Activity: Print out the entries below with no edits.

▼▼▼

Calculated properties

formula & symmetry & system & functional & result \\
\hline
Hg$_3$O$_2$Cl$_2$ & #14 & - & r²SCAN & enthalpy of formation -0.58 eV per atom \\
Hg2PCl2 & C2/m & - & r²SCAN & calculated E$_g$^dir 2.47 eV \\
SiC: 4H-SiC with 3 C and 1 O added, and 2 Si removed, structure a46659 & - & - & PBEsol & energy relative to the starting structure -0.16 eV \\
ScMg$_3$ & #129 & H interstitial defect (H$_{i}$) & r²SCAN & H binding energy (one added atom) 1.10 eV; effective volume of one added hydrogen atom 1.3 Å³; change in the cell's net magnetic moment due to a single hydrogen interstitial -0.98 Bohr magnetons \\
La$_3$ThN$_4$ & #160 & - & r²SCAN & ρ$_{calc}$ 8.01 g/cm^3; atomisation energy per atom 6.21 eV per atom; DOS at the Fermi level 0.225 per eV per atom \\
La3Zr2N6 & I4/mmm & - & r²SCAN & atomic volume 16.3 Å³ per atom \\
PbHfF$_8$ & #12 & - & r2SCAN+rVV10 & ρ$_{calc}$ 6.63 g/cm^3; atomisation energy per atom 4.71 eV per atom \\
B-doped Si with a doping level of 10^18 cm⁻³ and a growth temperature of 650 °C & - & - & HSE (25% exact exchange in Si, 33% in Ge) defect energies with mass action & log10 p (cm^-3) 17.95; base-10 logarithm of the equilibrium solubility in cm⁻³ 18.14; chemical potential excess over saturation -0.0431 eV \\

Computed values

We ran the RPA on parting layers (on PBEsol's orbitals, with r2SCAN+rVV10's spacing and relaxation) on lead sulphide [Cmcm] and found that its exfoliation energy by the RPA is 27.4 meV/Å².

{"compound": "GaB4As5", "space_group": "I-4", "method": "r²SCAN with spin-orbit coupling", "valley splitting at the valence band maximum (r2SCAN) [meV]": 0.000}
{"compound": "In₃Al₇Sb₁₀", "space_group": "C222, No. 21", "method": "r²SCAN with spin-orbit coupling", "valley splitting at the valence band maximum (r2SCAN) [meV]": 0.000}
{"compound": "wurtzite aluminum arsenide", "space_group": "P6₃mc, No. 186", "method": "r²SCAN with spin-orbit coupling", "valley splitting at the valence band maximum (r2SCAN) [meV]": 0.000}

First-principles data

CmZn3As3 [R-3] by DFT-r2SCAN → hole mass (in the ab plane) 0.39 m_e, hole mass (along c) 0.60 m_e
CrO6TaTi [P-31c] by r2SCAN+U shifted to the HSE06 gap → onset of direct absorption at 1 per μm 3.55 eV, calculated onset above band gap 0.07 eV, onset of direct absorption at 10 per μm 3.86 eV, direct absorption at 589 nm 0.00 per μm, efficiency of an ideal solar cell 0.5 μm thick by direct absorption 1.0 %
According to PET-OMAD-S (machine-learned potential), CuPt-ordered InP0.5As0.5 in R3m (under uniaxial strain of -0.5% in the [0001] direction) has a softest optical mode frequency at q = 0 (negative if unstable) of 46.60 cm^-1. At the SevenNet-0 (machine-learned potential) level, NiCuSn2 in Pnnm shows an incompressibility of 89 GPa. At the SevenNet-l3i5 (machine-learned potential) level, Ir2Ni6GeSi3 in Pm shows a modulus of rigidity (Hill average) of 41.38 GPa, a VRH-averaged elastic modulus E of 115.3 GPa, a νH of 0.393, a longitudinal wave velocity of the polycrystalline aggregate of 4.825 km s⁻¹, a vt (polycrystal) of 2.023 km s⁻¹ and a ΘD (elastic) of 295.7 K. At the WC level, ordered Ge0.25Si0.75O2 in C2 shows a reciprocal of the direction-averaged inverse hole effective mass of 2.315 m_0.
DFT results

| Formula | Space group | Case | Functional | Remark | Result |
|---|---|---|---|---|---|
| low quartz (SiO2) | - | B-C pair (B_{Si}–C_{Si}), charge 0, C1 symmetry, local vibrational mode: the 4th highest of 6 | r²SCAN | may lie within the host's longitudinal optical band | mode kinetic energy fraction on the defect C 0.47; KE(O)/KE(mode) for O at 1.34 Å from defect C (higher ratio of 2 such atoms) 0.14; mode kinetic energy fraction on O at 1.34 Å from the defect C atom (lower value of 2 such neighbors) 0.08; angle between the c axis and the displacement of the defect C atom 74 deg |
| monoclinic HfO2 | P2_1/c | Sn-N pair (Sn_{Hf}–N_{i}), charge 0, at a 3-fold site of O, C1 symmetry, local vibrational mode: the only one, mainly a stretch of O-N | r²SCAN | - | mode kinetic energy fraction on the defect N 0.50; modal KE fraction (O neighbour, 1.33 Å from defect N) 0.50 |
| 4H-SiC | P63mc | vacancy of Si next to interstitial H, 4H polytype, charge -3, Cs symmetry, local vibrational mode: the 2nd highest of 3 found about its light atoms, a bend or wag of H across its bond to C | r²SCAN | further local modes may be missing | mode kinetic energy fraction on the defect H 0.66; kinetic energy fraction of the mode localized on a C neighbor at 1.10 Å from the defect H 0.22; angle between the c axis and the displacement of the defect H atom 21 deg |
| InGaZnO4 | P2/m | N on O's site, Ga and Zn ordered in rows, charge -1, Cs symmetry, local vibrational mode: the 2nd highest of 2 | r²SCAN | may lie within the host's longitudinal optical band | mode kinetic energy fraction on the defect N 0.31; mode kinetic energy fraction on the larger contributor of 2 nearby O atoms 0.18; modal KE fraction (nearby O, lower value of 2) 0.17 |
| wurtzite GaN | P6_3mc | Fe-H pair (Fe_{Ga}–H_{i}), charge +1, C3v symmetry, local vibrational mode: the 2nd highest of 3, a bend or wag of H across its bond to N, 2-fold degenerate | r²SCAN | - | mode kinetic energy fraction on the defect H 0.67; modal KE fraction (N neighbour, 1.02 Å from defect H) 0.23 |
| alpha-Al2O3 | R-3c | Mg-H pair (Mg_{Al}–H_{i}), charge +2, C1 symmetry, local vibrational mode: the 3rd highest of 3, a bend or wag of H across its bond to O | r²SCAN | - | mode kinetic energy fraction on the defect H 0.91; modal KE fraction (O neighbour, 1.00 Å from defect H) 0.05; angle between the c axis and the displacement of the defect H atom 81 deg |
| diamond cubic Si | Fd-3m | Pt on Si's site next to interstitial O, charge -1, Cs symmetry, local vibrational mode: the highest of 2, an asymmetric Si-O-Si stretch | r²SCAN | - | mode kinetic energy fraction on the defect O 0.81; kinetic energy fraction of the mode localized on a Si neighbor at 1.61 Å from the defect O 0.11; kinetic energy fraction of the mode localized on a Si neighbor at 1.62 Å from the defect O 0.08; displacement angle θ relative to ⟨111⟩ (defect O) 1 deg |
| m-ZrO2 | - | Al-C pair (Al_{Zr}–C_{O}), charge +3, at a 3-fold site of O, C1 symmetry, local vibrational mode: the 2nd highest of 3, mainly a stretch of O-C | r²SCAN | - | mode kinetic energy fraction on the defect C 0.67; modal KE fraction (O neighbour, 1.31 Å from defect C) 0.30 |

▲▲▲

Output of the task:
Calculated properties

formula & symmetry & system & functional & result \\
\hline
Hg$_3$O$_2$Cl$_2$ & #14 & - & r²SCAN & enthalpy of formation -0.58 eV per atom \\
Hg2PCl2 & C2/m & - & r²SCAN & calculated E$_g$^dir 2.47 eV \\
SiC: 4H-SiC with 3 C and 1 O added, and 2 Si removed, structure a46659 & - & - & PBEsol & energy relative to the starting structure -0.16 eV \\
ScMg$_3$ & #129 & H interstitial defect (H$_{i}$) & r²SCAN & H binding energy (one added atom) 1.10 eV; effective volume of one added hydrogen atom 1.3 Å³; change in the cell's net magnetic moment due to a single hydrogen interstitial -0.98 Bohr magnetons \\
La$_3$ThN$_4$ & #160 & - & r²SCAN & ρ$_{calc}$ 8.01 g/cm^3; atomisation energy per atom 6.21 eV per atom; DOS at the Fermi level 0.225 per eV per atom \\
La3Zr2N6 & I4/mmm & - & r²SCAN & atomic volume 16.3 Å³ per atom \\
PbHfF$_8$ & #12 & - & r2SCAN+rVV10 & ρ$_{calc}$ 6.63 g/cm^3; atomisation energy per atom 4.71 eV per atom \\
B-doped Si with a doping level of 10^18 cm⁻³ and a growth temperature of 650 °C & - & - & HSE (25% exact exchange in Si, 33% in Ge) defect energies with mass action & log10 p (cm^-3) 17.95; base-10 logarithm of the equilibrium solubility in cm⁻³ 18.14; chemical potential excess over saturation -0.0431 eV \\

Computed values

We ran the RPA on parting layers (on PBEsol's orbitals, with r2SCAN+rVV10's spacing and relaxation) on lead sulphide [Cmcm] and found that its exfoliation energy by the RPA is 27.4 meV/Å².

{"compound": "GaB4As5", "space_group": "I-4", "method": "r²SCAN with spin-orbit coupling", "valley splitting at the valence band maximum (r2SCAN) [meV]": 0.000}
{"compound": "In₃Al₇Sb₁₀", "space_group": "C222, No. 21", "method": "r²SCAN with spin-orbit coupling", "valley splitting at the valence band maximum (r2SCAN) [meV]": 0.000}
{"compound": "wurtzite aluminum arsenide", "space_group": "P6₃mc, No. 186", "method": "r²SCAN with spin-orbit coupling", "valley splitting at the valence band maximum (r2SCAN) [meV]": 0.000}

First-principles data

CmZn3As3 [R-3] by DFT-r2SCAN → hole mass (in the ab plane) 0.39 m_e, hole mass (along c) 0.60 m_e
CrO6TaTi [P-31c] by r2SCAN+U shifted to the HSE06 gap → onset of direct absorption at 1 per μm 3.55 eV, calculated onset above band gap 0.07 eV, onset of direct absorption at 10 per μm 3.86 eV, direct absorption at 589 nm 0.00 per μm, efficiency of an ideal solar cell 0.5 μm thick by direct absorption 1.0 %
According to PET-OMAD-S (machine-learned potential), CuPt-ordered InP0.5As0.5 in R3m (under uniaxial strain of -0.5% in the [0001] direction) has a softest optical mode frequency at q = 0 (negative if unstable) of 46.60 cm^-1. At the SevenNet-0 (machine-learned potential) level, NiCuSn2 in Pnnm shows an incompressibility of 89 GPa. At the SevenNet-l3i5 (machine-learned potential) level, Ir2Ni6GeSi3 in Pm shows a modulus of rigidity (Hill average) of 41.38 GPa, a VRH-averaged elastic modulus E of 115.3 GPa, a νH of 0.393, a longitudinal wave velocity of the polycrystalline aggregate of 4.825 km s⁻¹, a vt (polycrystal) of 2.023 km s⁻¹ and a ΘD (elastic) of 295.7 K. At the WC level, ordered Ge0.25Si0.75O2 in C2 shows a reciprocal of the direction-averaged inverse hole effective mass of 2.315 m_0.
DFT results

| Formula | Space group | Case | Functional | Remark | Result |
|---|---|---|---|---|---|
| low quartz (SiO2) | - | B-C pair (B_{Si}–C_{Si}), charge 0, C1 symmetry, local vibrational mode: the 4th highest of 6 | r²SCAN | may lie within the host's longitudinal optical band | mode kinetic energy fraction on the defect C 0.47; KE(O)/KE(mode) for O at 1.34 Å from defect C (higher ratio of 2 such atoms) 0.14; mode kinetic energy fraction on O at 1.34 Å from the defect C atom (lower value of 2 such neighbors) 0.08; angle between the c axis and the displacement of the defect C atom 74 deg |
| monoclinic HfO2 | P2_1/c | Sn-N pair (Sn_{Hf}–N_{i}), charge 0, at a 3-fold site of O, C1 symmetry, local vibrational mode: the only one, mainly a stretch of O-N | r²SCAN | - | mode kinetic energy fraction on the defect N 0.50; modal KE fraction (O neighbour, 1.33 Å from defect N) 0.50 |
| 4H-SiC | P63mc | vacancy of Si next to interstitial H, 4H polytype, charge -3, Cs symmetry, local vibrational mode: the 2nd highest of 3 found about its light atoms, a bend or wag of H across its bond to C | r²SCAN | further local modes may be missing | mode kinetic energy fraction on the defect H 0.66; kinetic energy fraction of the mode localized on a C neighbor at 1.10 Å from the defect H 0.22; angle between the c axis and the displacement of the defect H atom 21 deg |
| InGaZnO4 | P2/m | N on O's site, Ga and Zn ordered in rows, charge -1, Cs symmetry, local vibrational mode: the 2nd highest of 2 | r²SCAN | may lie within the host's longitudinal optical band | mode kinetic energy fraction on the defect N 0.31; mode kinetic energy fraction on the larger contributor of 2 nearby O atoms 0.18; modal KE fraction (nearby O, lower value of 2) 0.17 |
| wurtzite GaN | P6_3mc | Fe-H pair (Fe_{Ga}–H_{i}), charge +1, C3v symmetry, local vibrational mode: the 2nd highest of 3, a bend or wag of H across its bond to N, 2-fold degenerate | r²SCAN | - | mode kinetic energy fraction on the defect H 0.67; modal KE fraction (N neighbour, 1.02 Å from defect H) 0.23 |
| alpha-Al2O3 | R-3c | Mg-H pair (Mg_{Al}–H_{i}), charge +2, C1 symmetry, local vibrational mode: the 3rd highest of 3, a bend or wag of H across its bond to O | r²SCAN | - | mode kinetic energy fraction on the defect H 0.91; modal KE fraction (O neighbour, 1.00 Å from defect H) 0.05; angle between the c axis and the displacement of the defect H atom 81 deg |
| diamond cubic Si | Fd-3m | Pt on Si's site next to interstitial O, charge -1, Cs symmetry, local vibrational mode: the highest of 2, an asymmetric Si-O-Si stretch | r²SCAN | - | mode kinetic energy fraction on the defect O 0.81; kinetic energy fraction of the mode localized on a Si neighbor at 1.61 Å from the defect O 0.11; kinetic energy fraction of the mode localized on a Si neighbor at 1.62 Å from the defect O 0.08; displacement angle θ relative to ⟨111⟩ (defect O) 1 deg |
| m-ZrO2 | - | Al-C pair (Al_{Zr}–C_{O}), charge +3, at a 3-fold site of O, C1 symmetry, local vibrational mode: the 2nd highest of 3, mainly a stretch of O-C | r²SCAN | - | mode kinetic energy fraction on the defect C 0.67; modal KE fraction (O neighbour, 1.31 Å from defect C) 0.30 |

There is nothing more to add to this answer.